== What you are asked to do ==
Your answer should be a single number: the count of lines in the records below containing the word "boundary".

== Records for processing ==
Relaxed structures from a DFT study of F at the asymmetric 52.2° grain boundary (3 -4 0)/(2 -11 10) (Σ75) in CsCl-type NiAl

They can include metastable forms and reference structures, such as a clean host or a free molecule. Learned potentials proposed many of the starting structures, and made any amorphous part.

A form of the boundary (Al159F8Ni159), relaxed in r2SCAN:
326
Lattice="8.5913 0 0.0058 -2.8638 14.3188 -0.0113 1.692 -5.9457 31.8264" pbc="T T T"
Al 0 0 0
Al 5.75 -0.001 0.01
Ni -1.423 12.311 0.385
Ni 1.435 12.327 0.383
Ni 4.317 12.314 0.372
Al 0.011 10.314 0.606
Al 2.874 10.321 0.602
Al 5.748 10.31 0.602
Ni -1.415 8.293 0.822
Ni 1.439 8.304 0.842
Ni 4.294 8.307 0.847
Al 0.011 6.299 1.147
Al 2.846 6.294 1.156
Al 5.719 6.298 1.159
Ni 1.421 4.276 1.401
Ni 4.276 4.274 1.419
Ni 7.143 4.29 1.416
Al -0.027 2.282 1.641
Al 5.715 2.271 1.637
Al 2.848 2.275 1.65
Ni 1.382 0.297 2.013
Ni 4.303 0.273 1.979
Ni 7.182 0.271 2.045
Al -0.001 12.604 2.387
Al 2.878 12.604 2.36
Al 5.76 12.608 2.379
Ni -1.42 10.599 2.641
Ni 1.444 10.615 2.616
Ni 4.341 10.617 2.619
Al 0.01 8.591 2.844
Al 2.904 8.596 2.818
Al 5.736 8.585 2.807
Ni 1.396 6.599 3.221
Ni 4.258 6.579 3.162
Ni 7.209 6.581 3.155
Al -0.029 4.597 3.396
Al 2.842 4.571 3.413
Al 5.704 4.575 3.401
Ni 4.295 2.549 3.639
Ni 1.357 2.571 3.637
Ni 7.124 2.582 3.619
Al 2.803 0.568 3.912
Al 5.76 0.55 4.004
Al 8.531 0.525 4.13
Ni 4.31 12.835 4.362
Ni 1.468 12.883 4.414
Ni -1.385 12.911 4.476
Al 2.891 10.875 4.622
Ni -1.493 8.845 4.744
Ni 1.549 8.86 4.704
Al 0.052 10.84 4.672
Al 5.82 10.932 4.699
Ni 4.376 8.909 4.82
Al 5.728 6.871 5.022
Al 2.866 6.82 5.158
Ni 1.375 4.86 5.364
Ni 4.335 4.873 5.422
Ni 7.064 4.873 5.42
Al -0.04 6.887 5.414
Al -0.103 2.918 5.584
Al 2.806 2.934 5.6
Ni 4.168 0.833 5.737
Al 5.656 2.794 5.674
Ni 1.459 0.835 5.947
Al 2.975 -1.092 6.53
Al 5.893 -1.077 6.466
Ni 5.715 13.012 6.544
Ni 0.119 9.055 6.559
Ni 4.328 10.903 6.568
Ni -1.214 11.215 6.694
Ni 1.539 11.181 6.651
F 3.057 7.241 6.918
Al 2.72 9.085 6.861
Al 6.053 9.105 6.933
Al 7.861 0.829 7.257
Al 6 5.497 7.515
Ni 5.511 1.284 7.611
Ni 0.924 2.703 7.617
Ni 7.024 3.21 7.564
Ni -0.107 5.183 7.578
F 5.753 7.37 7.566
Al 3.026 1.545 7.702
Ni 4.411 3.705 7.74
Al 2.25 4.761 7.665
Al 0.414 7.387 8.151
F 2.906 8.766 8.637
Al -0.158 10.068 8.584
Ni 5.877 10.777 8.706
Al 3.528 11.404 8.707
Al 1.649 -1.621 8.816
Ni 1.187 12.118 8.917
Ni 7.946 -0.925 9.083
Al 5.608 -0.336 9.259
Al 0.94 1.016 9.389
F 4.169 6.852 9.377
Ni 3.276 0.212 9.516
Ni 7.14 1.66 9.51
Al 4.762 2.284 9.65
Ni 2.449 3.048 9.613
Al -0.011 3.676 9.598
Ni 6.194 4.257 9.709
Al 3.887 5.086 9.803
Ni 1.349 5.724 9.872
Al -1.079 6.252 10.035
Al 2.756 7.724 10.142
Ni 0.231 8.33 10.376
Al 6.47 9.086 10.39
Ni 4.181 9.902 10.709
Al 1.73 10.412 10.66
Ni -0.64 11.061 10.734
Al 5.625 11.784 10.888
Ni 6.11 -1.953 10.983
Al 3.716 -1.342 11.183
Ni 1.36 -0.593 11.172
Al 7.55 0.071 11.294
Ni 5.144 0.676 11.45
Al 2.776 1.447 11.5
Ni 0.374 2.091 11.519
Al 6.591 2.729 11.648
Ni 4.189 3.482 11.704
Al 1.816 4.097 11.751
Ni -0.552 4.712 11.821
Al 5.657 5.418 11.924
Ni 3.216 6.055 12.096
Al 0.861 6.722 12.121
Ni 7.064 7.424 12.2
Al 4.684 8.087 12.303
Ni 2.324 8.729 12.317
Al -0.1 9.425 12.551
Ni 6.12 10.103 12.678
Al 3.717 10.774 12.834
Ni 1.341 11.404 12.92
Al 1.808 -2.222 12.983
Ni 8.021 -1.538 13.094
Al 5.625 -0.903 13.214
Ni 3.221 -0.188 13.296
Al 0.84 0.477 13.359
Ni 7.023 1.115 13.476
Al 4.659 1.819 13.563
Ni 2.269 2.49 13.641
Al -0.108 3.132 13.716
Ni 6.107 3.807 13.794
Al 3.729 4.465 13.905
Ni 1.356 5.127 13.968
Al 7.554 5.787 14.049
Ni 5.179 6.469 14.114
Al 2.783 7.138 14.241
Ni 0.399 7.772 14.319
Al 6.608 8.451 14.448
Ni 4.233 9.115 14.569
Al 1.832 9.768 14.64
Ni -0.566 10.462 14.761
Al 5.637 11.142 14.877
Ni 6.1 -2.503 15.006
Al 3.707 -1.824 15.074
Ni 1.314 -1.144 15.161
Al 7.521 -0.481 15.288
Ni 5.129 0.194 15.38
Al 2.74 0.866 15.473
Ni 0.36 1.525 15.553
Al 6.572 2.188 15.654
Ni 4.185 2.849 15.747
Al 1.801 3.51 15.837
Ni -0.575 4.176 15.911
Al 5.64 4.842 15.984
Ni 3.256 5.504 16.074
Al 0.869 6.164 16.167
Ni 7.081 6.827 16.269
Al 4.701 7.487 16.348
Ni 2.311 8.158 16.441
Al -0.08 8.833 16.534
Ni 6.126 9.496 16.661
Al 3.734 10.176 16.748
Ni 1.34 10.855 16.815
Al 1.804 -2.79 16.944
Ni 8.007 -2.11 17.06
Al 5.609 -1.415 17.182
Ni 3.208 -0.763 17.253
Al 0.833 -0.099 17.374
Ni 7.042 0.58 17.503
Al 4.658 1.215 17.58
Ni 2.262 1.884 17.708
Al -0.113 2.565 17.772
Ni 6.084 3.225 17.853
Al 3.712 3.887 17.916
Ni 1.334 4.545 18.027
Al 7.549 5.22 18.105
Ni 5.171 5.862 18.181
Al 2.781 6.533 18.258
Ni 0.418 7.238 18.345
Al 6.601 7.875 18.462
Ni 4.22 8.54 18.525
Al 1.815 9.255 18.608
Ni -0.58 9.89 18.727
Al 5.633 10.574 18.838
Ni 6.1 -3.051 18.901
Al 3.724 -2.421 18.988
Ni 1.321 -1.75 19.144
Al 7.541 -1.073 19.27
Ni 5.117 -0.377 19.504
Al 2.756 0.266 19.518
Ni 0.377 0.928 19.621
Al 6.58 1.63 19.7
Ni 4.225 2.297 19.725
Al 1.784 2.934 19.897
Ni 7.993 3.64 20
Al 5.625 4.255 20.07
Ni 3.252 4.87 20.117
Al 0.85 5.623 20.173
Ni 7.067 6.261 20.302
Al 4.664 6.905 20.321
Ni 2.297 7.676 20.371
Al -0.109 8.281 20.528
Ni 6.081 8.945 20.65
Al 3.725 9.694 20.638
Ni 1.331 10.305 20.838
Al 1.816 -3.432 20.933
Ni 8.081 -2.708 21.087
Ni 3.26 -1.549 21.113
Al 5.711 -2.06 21.162
Al 0.97 -0.733 21.432
Ni 7.209 0.022 21.445
Al 4.685 0.628 21.679
Al -0.072 2.1 21.781
Ni 6.092 2.629 21.949
Al 3.554 3.267 22.018
Ni 1.247 4.096 22.112
Al 7.452 4.676 22.223
Ni 4.991 5.305 22.208
Al 2.679 6.068 22.172
Ni 0.301 6.692 22.312
Ni 4.165 8.141 22.306
F 3.272 1.5 22.444
Al 6.501 7.336 22.432
Al 1.832 8.688 22.562
Ni -0.505 9.277 22.739
Ni 6.254 -3.765 22.905
Al 5.792 9.973 23.005
Al 3.912 -3.051 23.115
Ni 1.564 -2.425 23.115
Al 7.599 -1.716 23.237
F 4.534 -0.413 23.184
Al 7.027 0.965 23.67
Ni 3.03 4.648 24.082
Al 4.414 6.807 24.12
Ni 7.548 3.17 24.243
Al 5.191 3.591 24.156
Ni 6.516 5.649 24.204
Ni 1.93 7.069 24.21
F 1.688 0.982 24.255
Al 1.441 2.855 24.307
Ni 0.417 5.143 24.257
Al -0.421 7.524 24.565
Al 1.388 -0.753 24.888
F 4.384 1.112 24.903
Al 4.721 -0.733 24.961
Ni 8.654 -2.862 25.127
Ni 5.902 -2.829 25.17
Ni 1.726 -4.66 25.277
Ni 3.113 -2.551 25.253
Ni 7.322 -0.702 25.262
Al 4.466 9.445 25.291
Al 1.548 9.43 25.355
Ni 5.982 7.518 25.875
Al 1.785 5.558 26.147
Ni 3.272 7.519 26.084
Al 4.635 5.419 26.221
Al 7.544 5.434 26.237
Al 7.481 1.465 26.408
Ni 0.377 3.479 26.402
Ni 3.106 3.479 26.4
Ni 6.066 3.493 26.457
Al 4.575 1.532 26.663
Al 1.713 1.481 26.799
Ni 3.065 -0.557 27.002
Al 1.621 -2.58 27.122
Al 7.389 -2.488 27.149
Ni 5.892 -0.508 27.118
Ni 8.934 -0.493 27.078
Al 4.549 -2.523 27.199
Ni 8.826 -4.558 27.345
Ni 5.972 -4.531 27.407
Ni 3.13 -4.482 27.46
Al -1.09 7.827 27.691
Al 1.681 7.802 27.818
Al 4.638 7.784 27.91
Ni 0.317 5.771 28.202
Ni 3.145 5.803 28.182
Ni 6.084 5.782 28.185
Al 1.737 3.777 28.421
Al 4.599 3.781 28.408
Al 7.469 3.755 28.425
Ni 6.044 1.754 28.6
Ni 0.232 1.771 28.667
Ni 3.183 1.773 28.659
Al 1.705 -0.232 29.015
Al 4.537 -0.244 29.003
Al 7.431 -0.238 28.978
Ni 3.1 -2.265 29.202
Ni 5.997 -2.263 29.205
Ni 8.861 -2.247 29.181
Al 1.681 -4.256 29.442
Al 7.442 -4.251 29.434
Al 4.563 -4.252 29.461
Ni 0.259 8.081 29.776
Ni 3.137 8.079 29.843
Ni 6.059 8.055 29.809
Al 1.726 6.081 30.184
Al 4.593 6.077 30.171
Al 7.468 6.071 30.18
Ni 0.298 4.062 30.406
Ni 3.165 4.078 30.402
Ni 6.02 4.076 30.42
Al 1.721 2.054 30.662
Al 4.595 2.058 30.665
Al 7.43 2.054 30.674
Ni 3.147 0.045 30.975
Ni 6.002 0.048 30.98
Ni 8.856 0.059 30.999
Al 1.692 -1.957 31.219
Al 4.567 -1.969 31.22
Al 7.43 -1.962 31.215
Ni 3.124 -3.961 31.449
Ni 6.006 -3.974 31.439
Ni 8.863 -3.958 31.436
Al 1.691 8.353 31.812

A form of the boundary (Al157F8Ni157), relaxed in r2SCAN:
322
Lattice="8.5913 0 0.0083 -2.8638 14.3188 -0.0071 1.5453 -5.6244 31.3724" pbc="T T T"
Al 0 0 0
Al 2.866 -0.001 0.015
Ni -1.429 12.329 0.369
Ni 1.437 12.335 0.366
Ni 4.313 12.338 0.35
Al 0.01 10.322 0.566
Al 2.883 10.331 0.572
Al 5.735 10.321 0.56
Ni -1.42 8.286 0.805
Ni 1.439 8.318 0.818
Ni 4.293 8.293 0.828
Al 0.012 6.289 1.149
Al 2.836 6.29 1.155
Al 5.725 6.287 1.156
Ni 1.437 4.271 1.42
Ni 4.259 4.275 1.421
Ni 7.147 4.266 1.423
Al -0.006 2.251 1.694
Al 2.856 2.254 1.689
Al 5.698 2.255 1.658
Ni 1.435 0.292 2.106
Ni 4.314 0.278 2.138
Ni 7.133 0.274 2.132
Al 2.871 12.617 2.342
Al -0.009 12.615 2.38
Al 5.766 12.627 2.377
Ni -1.423 10.562 2.541
Ni 1.439 10.592 2.553
Ni 4.336 10.618 2.576
Al 0.011 8.569 2.803
Al 2.899 8.587 2.771
Al 5.717 8.574 2.764
Ni 4.248 6.57 3.125
Ni 7.216 6.558 3.148
Ni 1.388 6.561 3.218
Al -0.032 4.543 3.375
Al 2.842 4.543 3.436
Al 5.709 4.572 3.368
Ni 7.07 2.533 3.618
Ni 1.451 2.54 3.725
Ni 4.284 2.541 3.686
Al -0.019 0.545 4.156
Al 2.878 0.602 4.16
Ni 4.324 12.828 4.338
Al 5.713 0.515 4.376
Ni 1.425 12.863 4.355
Al 0.018 10.827 4.55
Al 2.868 10.916 4.531
Ni 1.56 8.844 4.649
Al 5.842 10.902 4.568
Ni -1.341 12.985 4.551
Ni -1.513 8.832 4.658
Ni 4.32 8.899 4.793
Al 5.708 6.895 4.98
Al 2.863 6.852 5.115
Ni 1.337 4.769 5.331
Ni 4.327 4.916 5.325
Ni 7.095 4.923 5.376
Al -0.032 6.903 5.359
Al -0.155 2.868 5.549
Al 5.658 2.949 5.625
Al 2.877 2.835 5.873
Ni 1.302 0.828 6.276
Ni 0.071 9.13 6.442
Ni 4.305 10.93 6.398
Al 3.281 -0.814 6.538
Ni 1.459 11.222 6.476
Al 5.621 12.975 6.476
Ni 5.876 -1.076 6.553
Ni -1.156 11.385 6.569
Al 2.663 9.229 6.714
Al 6.058 9.202 6.838
Ni 4.7 1.242 6.945
Al 7.228 0.952 7.032
F 2.919 6.854 6.964
Al 5.976 5.597 7.444
Ni 1.016 3.089 7.451
Ni 6.986 3.308 7.501
Al 2.286 5.155 7.506
Ni -0.155 5.331 7.524
F 5.695 7.467 7.458
Ni 4.339 3.881 7.592
Al 0.338 7.53 8.052
F 2.908 8.742 8.39
Al -0.216 10.201 8.434
Ni 5.834 10.954 8.517
Al 3.462 11.586 8.473
Al 1.613 -1.461 8.645
Ni 1.123 12.277 8.648
Ni 7.829 -0.733 8.815
Ni 3.077 0.52 8.817
Al 5.471 -0.135 8.856
Al 0.78 1.223 8.93
Al 4.693 2.383 9.282
F 4.168 6.977 9.301
Ni 7.02 1.778 9.381
Ni 2.404 3.239 9.414
Al -0.092 3.791 9.472
Ni 6.123 4.368 9.606
Al 3.85 5.212 9.677
Ni 1.303 5.833 9.74
Al -1.136 6.377 9.882
Al 2.699 7.852 9.976
Ni 0.176 8.49 10.214
Al 6.409 9.267 10.211
Al 1.661 10.589 10.432
Ni 4.099 10.077 10.475
Ni -0.711 11.273 10.535
Ni 5.968 -1.747 10.72
Al 5.521 11.978 10.664
Al 3.594 -1.045 10.79
Ni 1.258 -0.342 10.815
Al 7.469 0.218 11.082
Ni 5.106 0.861 11.147
Al 2.736 1.577 11.143
Ni 0.37 2.205 11.298
Al 6.551 2.855 11.473
Ni 4.17 3.574 11.485
Al 1.783 4.219 11.561
Ni -0.592 4.834 11.66
Al 5.604 5.561 11.766
Ni 3.142 6.195 11.92
Al 0.79 6.877 11.939
Ni 6.99 7.606 12.007
Al 4.608 8.264 12.103
Ni 2.242 8.905 12.104
Al -0.187 9.622 12.335
Ni 6.015 10.307 12.463
Al 3.608 10.965 12.588
Ni 1.219 11.64 12.627
Al 1.716 -2.001 12.711
Ni 7.921 -1.379 12.889
Al 5.546 -0.721 12.961
Ni 3.185 -0.011 12.995
Al 0.798 0.614 13.114
Ni 7.002 1.249 13.297
Al 4.623 1.952 13.328
Ni 2.237 2.607 13.378
Al -0.147 3.263 13.508
Ni 6.059 3.947 13.601
Al 3.672 4.61 13.693
Ni 1.281 5.273 13.753
Al 7.48 5.958 13.848
Ni 5.099 6.648 13.91
Al 2.7 7.308 14.03
Ni 0.316 7.969 14.095
Al 6.517 8.644 14.228
Ni 4.131 9.305 14.342
Al 1.74 9.969 14.389
Ni -0.651 10.668 14.505
Al 5.552 11.312 14.658
Ni 6.014 -2.342 14.783
Al 3.64 -1.648 14.824
Ni 1.252 -0.993 14.921
Al 7.463 -0.347 15.083
Ni 5.084 0.335 15.165
Al 2.694 1.006 15.227
Ni 0.31 1.655 15.324
Al 6.515 2.341 15.442
Ni 4.123 3.003 15.51
Al 1.742 3.661 15.596
Ni -0.644 4.342 15.685
Al 5.561 5.024 15.773
Ni 3.18 5.682 15.859
Al 0.788 6.344 15.927
Ni 6.993 7.03 16.046
Al 4.609 7.679 16.142
Ni 2.219 8.35 16.204
Al -0.16 9.032 16.287
Ni 6.052 9.678 16.448
Al 3.663 10.333 16.545
Ni 1.289 11.027 16.586
Al 1.751 -2.627 16.711
Ni 7.954 -1.984 16.864
Al 5.563 -1.284 16.98
Ni 3.172 -0.62 17.027
Al 0.786 0.041 17.141
Ni 6.987 0.716 17.274
Al 4.603 1.377 17.339
Ni 2.204 2.037 17.459
Al -0.177 2.727 17.522
Ni 6.022 3.412 17.617
Al 3.631 4.075 17.677
Ni 1.244 4.738 17.768
Al 7.451 5.422 17.861
Ni 5.067 6.078 17.991
Al 2.681 6.733 18.041
Ni 0.301 7.436 18.073
Al 6.505 8.071 18.255
Ni 4.118 8.696 18.374
Al 1.757 9.406 18.408
Ni -0.618 10.064 18.48
Ni 6.084 -2.955 18.742
Al 5.587 10.685 18.658
Al 3.696 -2.28 18.782
Ni 1.288 -1.622 18.906
Al 7.49 -0.937 19.034
Ni 5.061 -0.22 19.265
Al 2.695 0.421 19.266
Ni 0.313 1.079 19.363
Al 6.513 1.808 19.43
Ni 4.161 2.49 19.449
Al 1.699 3.124 19.603
Ni 7.895 3.851 19.709
Al 5.52 4.466 19.808
Ni 3.134 5.111 19.885
Al 0.752 5.83 19.896
Ni 6.934 6.48 20.072
Al 4.567 7.108 20.226
Ni 2.197 7.824 20.222
Al -0.166 8.467 20.287
Ni 6.046 9.027 20.554
Al 3.71 9.73 20.579
Ni 1.335 10.432 20.649
Al 1.782 -3.293 20.705
Ni 8.014 -2.588 20.834
Al 5.642 -1.904 20.937
Ni 3.204 -1.392 20.894
Al 0.894 -0.582 21.158
Ni 7.127 0.195 21.155
Al 4.604 0.833 21.393
Al -0.152 2.308 21.479
Ni 6 2.852 21.629
Al 3.453 3.473 21.692
Ni 1.18 4.317 21.764
Al 7.395 4.893 21.897
Ni 4.899 5.446 21.955
Ni 0.283 6.907 21.988
F 3.135 1.708 22.068
Al 2.61 6.301 22.087
Al 6.523 7.462 22.439
Al 1.832 8.82 22.513
Ni 4.226 8.165 22.552
Ni -0.526 9.418 22.554
Ni 6.18 -3.592 22.722
Al 5.69 10.145 22.724
Al 3.841 -2.901 22.896
Ni 1.47 -2.269 22.853
Al 7.519 -1.516 22.935
F 4.396 -0.057 22.979
Al 6.965 1.155 23.317
Ni 7.459 3.354 23.845
Ni 2.964 4.804 23.777
F 1.608 1.218 23.911
Al 1.327 3.088 23.926
Al 5.017 3.53 23.863
Ni 0.317 5.377 23.869
Ni 6.287 5.596 23.918
Al 0.076 7.733 24.338
F 4.384 1.831 24.405
Ni 2.603 7.443 24.424
Al 1.246 -0.517 24.531
Al 4.64 -0.544 24.655
Ni 8.46 -2.7 24.801
Al 4.022 9.498 24.831
Ni 1.427 9.761 24.817
Al 1.682 -4.29 24.893
Ni 5.844 -2.537 24.893
Ni 7.232 -0.445 24.927
Ni 2.998 -2.245 24.971
Ni 6.001 7.857 25.093
Al 4.426 5.85 25.496
Al 1.645 5.736 25.745
Al 7.459 5.817 25.82
Al 7.335 1.782 26.01
Ni 0.209 3.762 25.993
Ni 2.977 3.769 26.044
Ni 5.966 3.916 26.039
Al 4.44 1.833 26.254
Al 1.595 1.79 26.39
Ni 2.983 -0.214 26.576
Ni 5.744 -0.159 26.72
Ni 8.816 -0.147 26.711
Ni 8.644 -4.3 26.818
Al 1.461 -2.217 26.801
Al 4.435 -2.232 26.838
Al 7.285 -2.142 26.819
Ni 5.878 -4.178 27.014
Ni 2.979 -4.143 27.031
Al 1.59 8.17 26.993
Al 4.425 8.083 27.209
Al 7.322 8.14 27.213
Ni 5.852 6.145 27.644
Ni 3.019 6.144 27.683
Ni 0.233 6.152 27.752
Al 4.461 4.142 27.933
Al 1.594 4.113 28.001
Al 7.335 4.142 27.994
Ni 0.088 2.127 28.222
Ni 3.055 2.115 28.245
Ni 5.915 2.124 28.151
Al 1.586 0.111 28.605
Al 4.405 0.097 28.598
Al 7.292 0.116 28.566
Ni 2.967 -1.933 28.794
Ni 5.864 -1.907 28.817
Ni 8.726 -1.877 28.828
Al 1.537 -3.942 28.993
Al 4.432 -3.932 29.027
Al 7.312 -3.93 28.989
Ni 0.171 8.411 29.237
Ni 2.989 8.407 29.231
Ni 5.869 8.393 29.263
Al 1.605 6.43 29.711
Al 4.448 6.431 29.68
Al 7.309 6.434 29.675
Ni 0.156 4.419 29.946
Ni 3.044 4.41 29.948
Ni 5.867 4.414 29.949
Al 1.579 2.398 30.213
Al 4.467 2.395 30.214
Al 7.291 2.396 30.22
Ni 3.01 0.392 30.541
Ni 5.864 0.367 30.552
Ni 8.723 0.399 30.564
Al 1.568 -1.636 30.809
Al 4.421 -1.646 30.798
Al 7.293 -1.637 30.803
Ni 2.99 -3.653 31.019
Ni 5.866 -3.65 31.003
Ni 8.732 -3.644 31.001
Al 4.437 8.686 31.355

== The answer ==
3